Task to carry out:
Reproduce every line of the listing below exactly.

Recorded information:
^^^^^^^^
Computed values

## gas-phase reaction Co(acac)(cod) → Co(cod) + acac, acac: acetylacetonato, cod: 1,5-cyclooctadiene
PBE0-D3(BJ) results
^^^^^^^^
Finished exercise:
Computed values

## gas-phase reaction Co(acac)(cod) → Co(cod) + acac, acac: acetylacetonato, cod: 1,5-cyclooctadiene
PBE0-D3(BJ) results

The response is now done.